Down to the last line, repeat the data below exactly.

+===+

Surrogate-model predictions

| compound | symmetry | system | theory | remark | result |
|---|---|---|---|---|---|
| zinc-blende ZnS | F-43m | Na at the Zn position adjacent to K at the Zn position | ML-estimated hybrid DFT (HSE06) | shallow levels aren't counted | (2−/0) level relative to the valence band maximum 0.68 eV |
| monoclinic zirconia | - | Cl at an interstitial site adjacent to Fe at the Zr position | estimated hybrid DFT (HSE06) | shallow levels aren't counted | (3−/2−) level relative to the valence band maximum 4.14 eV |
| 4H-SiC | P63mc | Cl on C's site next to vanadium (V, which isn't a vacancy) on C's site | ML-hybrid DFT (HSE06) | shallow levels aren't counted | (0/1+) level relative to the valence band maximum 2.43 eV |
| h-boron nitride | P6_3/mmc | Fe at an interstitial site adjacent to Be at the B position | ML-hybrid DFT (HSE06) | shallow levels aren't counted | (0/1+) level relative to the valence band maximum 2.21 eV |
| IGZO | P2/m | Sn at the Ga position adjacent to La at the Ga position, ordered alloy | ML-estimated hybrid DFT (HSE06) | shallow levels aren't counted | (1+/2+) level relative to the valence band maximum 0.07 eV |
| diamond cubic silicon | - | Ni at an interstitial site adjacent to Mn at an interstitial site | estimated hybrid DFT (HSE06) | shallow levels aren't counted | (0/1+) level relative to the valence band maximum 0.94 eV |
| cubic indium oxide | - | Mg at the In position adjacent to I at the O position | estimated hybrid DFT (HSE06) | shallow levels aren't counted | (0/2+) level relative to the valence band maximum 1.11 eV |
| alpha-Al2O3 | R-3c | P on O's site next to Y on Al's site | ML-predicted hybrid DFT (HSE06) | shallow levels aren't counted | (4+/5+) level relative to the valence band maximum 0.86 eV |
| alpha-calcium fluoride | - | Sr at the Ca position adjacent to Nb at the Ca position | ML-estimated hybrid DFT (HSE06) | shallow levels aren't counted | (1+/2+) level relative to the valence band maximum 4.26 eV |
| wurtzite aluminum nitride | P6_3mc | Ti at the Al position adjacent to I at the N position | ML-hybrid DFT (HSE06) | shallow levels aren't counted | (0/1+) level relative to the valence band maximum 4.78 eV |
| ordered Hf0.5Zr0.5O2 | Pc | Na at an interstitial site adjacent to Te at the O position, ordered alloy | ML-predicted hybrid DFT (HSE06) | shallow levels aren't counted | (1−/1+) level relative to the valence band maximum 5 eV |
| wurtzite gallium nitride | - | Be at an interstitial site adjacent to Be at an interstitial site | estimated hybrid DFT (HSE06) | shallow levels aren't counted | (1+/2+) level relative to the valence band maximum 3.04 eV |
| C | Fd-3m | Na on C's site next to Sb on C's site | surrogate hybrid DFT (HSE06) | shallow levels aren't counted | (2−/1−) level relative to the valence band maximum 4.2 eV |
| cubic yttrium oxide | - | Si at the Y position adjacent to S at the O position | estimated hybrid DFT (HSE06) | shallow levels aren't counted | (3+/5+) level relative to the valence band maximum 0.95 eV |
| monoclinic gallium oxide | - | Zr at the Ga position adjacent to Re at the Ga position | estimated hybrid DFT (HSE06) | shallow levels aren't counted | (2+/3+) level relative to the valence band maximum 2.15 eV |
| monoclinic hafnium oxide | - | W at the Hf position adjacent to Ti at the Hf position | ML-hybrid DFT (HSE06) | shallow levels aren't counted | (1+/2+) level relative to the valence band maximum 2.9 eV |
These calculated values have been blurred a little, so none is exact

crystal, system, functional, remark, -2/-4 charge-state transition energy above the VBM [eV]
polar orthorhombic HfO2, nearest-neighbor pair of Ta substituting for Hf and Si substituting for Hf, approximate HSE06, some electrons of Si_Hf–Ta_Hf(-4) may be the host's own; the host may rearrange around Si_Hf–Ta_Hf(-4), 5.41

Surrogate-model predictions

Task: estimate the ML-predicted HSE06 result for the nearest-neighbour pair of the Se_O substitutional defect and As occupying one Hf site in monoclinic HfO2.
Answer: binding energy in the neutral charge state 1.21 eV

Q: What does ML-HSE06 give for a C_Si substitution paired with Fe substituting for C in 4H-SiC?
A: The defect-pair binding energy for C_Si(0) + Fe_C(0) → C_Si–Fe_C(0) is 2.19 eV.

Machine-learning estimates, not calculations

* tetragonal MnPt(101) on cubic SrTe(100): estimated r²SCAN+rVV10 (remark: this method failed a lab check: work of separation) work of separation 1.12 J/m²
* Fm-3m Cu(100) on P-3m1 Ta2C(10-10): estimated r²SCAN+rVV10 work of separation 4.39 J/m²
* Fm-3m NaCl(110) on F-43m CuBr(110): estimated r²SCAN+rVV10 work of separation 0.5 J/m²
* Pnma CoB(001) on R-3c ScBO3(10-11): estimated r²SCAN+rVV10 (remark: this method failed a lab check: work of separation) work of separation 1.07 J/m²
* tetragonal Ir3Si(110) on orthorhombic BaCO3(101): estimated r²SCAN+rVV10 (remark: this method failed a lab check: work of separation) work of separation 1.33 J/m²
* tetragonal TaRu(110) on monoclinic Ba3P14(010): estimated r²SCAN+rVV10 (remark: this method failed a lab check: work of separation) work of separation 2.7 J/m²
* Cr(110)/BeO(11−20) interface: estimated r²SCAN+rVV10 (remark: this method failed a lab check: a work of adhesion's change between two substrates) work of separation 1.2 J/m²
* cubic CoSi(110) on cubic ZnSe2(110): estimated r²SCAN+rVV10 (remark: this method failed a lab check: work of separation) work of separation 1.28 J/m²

+===+

Task answer
Surrogate-model predictions

| compound | symmetry | system | theory | remark | result |
|---|---|---|---|---|---|
| zinc-blende ZnS | F-43m | Na at the Zn position adjacent to K at the Zn position | ML-estimated hybrid DFT (HSE06) | shallow levels aren't counted | (2−/0) level relative to the valence band maximum 0.68 eV |
| monoclinic zirconia | - | Cl at an interstitial site adjacent to Fe at the Zr position | estimated hybrid DFT (HSE06) | shallow levels aren't counted | (3−/2−) level relative to the valence band maximum 4.14 eV |
| 4H-SiC | P63mc | Cl on C's site next to vanadium (V, which isn't a vacancy) on C's site | ML-hybrid DFT (HSE06) | shallow levels aren't counted | (0/1+) level relative to the valence band maximum 2.43 eV |
| h-boron nitride | P6_3/mmc | Fe at an interstitial site adjacent to Be at the B position | ML-hybrid DFT (HSE06) | shallow levels aren't counted | (0/1+) level relative to the valence band maximum 2.21 eV |
| IGZO | P2/m | Sn at the Ga position adjacent to La at the Ga position, ordered alloy | ML-estimated hybrid DFT (HSE06) | shallow levels aren't counted | (1+/2+) level relative to the valence band maximum 0.07 eV |
| diamond cubic silicon | - | Ni at an interstitial site adjacent to Mn at an interstitial site | estimated hybrid DFT (HSE06) | shallow levels aren't counted | (0/1+) level relative to the valence band maximum 0.94 eV |
| cubic indium oxide | - | Mg at the In position adjacent to I at the O position | estimated hybrid DFT (HSE06) | shallow levels aren't counted | (0/2+) level relative to the valence band maximum 1.11 eV |
| alpha-Al2O3 | R-3c | P on O's site next to Y on Al's site | ML-predicted hybrid DFT (HSE06) | shallow levels aren't counted | (4+/5+) level relative to the valence band maximum 0.86 eV |
| alpha-calcium fluoride | - | Sr at the Ca position adjacent to Nb at the Ca position | ML-estimated hybrid DFT (HSE06) | shallow levels aren't counted | (1+/2+) level relative to the valence band maximum 4.26 eV |
| wurtzite aluminum nitride | P6_3mc | Ti at the Al position adjacent to I at the N position | ML-hybrid DFT (HSE06) | shallow levels aren't counted | (0/1+) level relative to the valence band maximum 4.78 eV |
| ordered Hf0.5Zr0.5O2 | Pc | Na at an interstitial site adjacent to Te at the O position, ordered alloy | ML-predicted hybrid DFT (HSE06) | shallow levels aren't counted | (1−/1+) level relative to the valence band maximum 5 eV |
| wurtzite gallium nitride | - | Be at an interstitial site adjacent to Be at an interstitial site | estimated hybrid DFT (HSE06) | shallow levels aren't counted | (1+/2+) level relative to the valence band maximum 3.04 eV |
| C | Fd-3m | Na on C's site next to Sb on C's site | surrogate hybrid DFT (HSE06) | shallow levels aren't counted | (2−/1−) level relative to the valence band maximum 4.2 eV |
| cubic yttrium oxide | - | Si at the Y position adjacent to S at the O position | estimated hybrid DFT (HSE06) | shallow levels aren't counted | (3+/5+) level relative to the valence band maximum 0.95 eV |
| monoclinic gallium oxide | - | Zr at the Ga position adjacent to Re at the Ga position | estimated hybrid DFT (HSE06) | shallow levels aren't counted | (2+/3+) level relative to the valence band maximum 2.15 eV |
| monoclinic hafnium oxide | - | W at the Hf position adjacent to Ti at the Hf position | ML-hybrid DFT (HSE06) | shallow levels aren't counted | (1+/2+) level relative to the valence band maximum 2.9 eV |
These calculated values have been blurred a little, so none is exact

crystal, system, functional, remark, -2/-4 charge-state transition energy above the VBM [eV]
polar orthorhombic HfO2, nearest-neighbor pair of Ta substituting for Hf and Si substituting for Hf, approximate HSE06, some electrons of Si_Hf–Ta_Hf(-4) may be the host's own; the host may rearrange around Si_Hf–Ta_Hf(-4), 5.41

Surrogate-model predictions

Task: estimate the ML-predicted HSE06 result for the nearest-neighbour pair of the Se_O substitutional defect and As occupying one Hf site in monoclinic HfO2.
Answer: binding energy in the neutral charge state 1.21 eV

Q: What does ML-HSE06 give for a C_Si substitution paired with Fe substituting for C in 4H-SiC?
A: The defect-pair binding energy for C_Si(0) + Fe_C(0) → C_Si–Fe_C(0) is 2.19 eV.

Machine-learning estimates, not calculations

* tetragonal MnPt(101) on cubic SrTe(100): estimated r²SCAN+rVV10 (remark: this method failed a lab check: work of separation) work of separation 1.12 J/m²
* Fm-3m Cu(100) on P-3m1 Ta2C(10-10): estimated r²SCAN+rVV10 work of separation 4.39 J/m²
* Fm-3m NaCl(110) on F-43m CuBr(110): estimated r²SCAN+rVV10 work of separation 0.5 J/m²
* Pnma CoB(001) on R-3c ScBO3(10-11): estimated r²SCAN+rVV10 (remark: this method failed a lab check: work of separation) work of separation 1.07 J/m²
* tetragonal Ir3Si(110) on orthorhombic BaCO3(101): estimated r²SCAN+rVV10 (remark: this method failed a lab check: work of separation) work of separation 1.33 J/m²
* tetragonal TaRu(110) on monoclinic Ba3P14(010): estimated r²SCAN+rVV10 (remark: this method failed a lab check: work of separation) work of separation 2.7 J/m²
* Cr(110)/BeO(11−20) interface: estimated r²SCAN+rVV10 (remark: this method failed a lab check: a work of adhesion's change between two substrates) work of separation 1.2 J/m²
* cubic CoSi(110) on cubic ZnSe2(110): estimated r²SCAN+rVV10 (remark: this method failed a lab check: work of separation) work of separation 1.28 J/m²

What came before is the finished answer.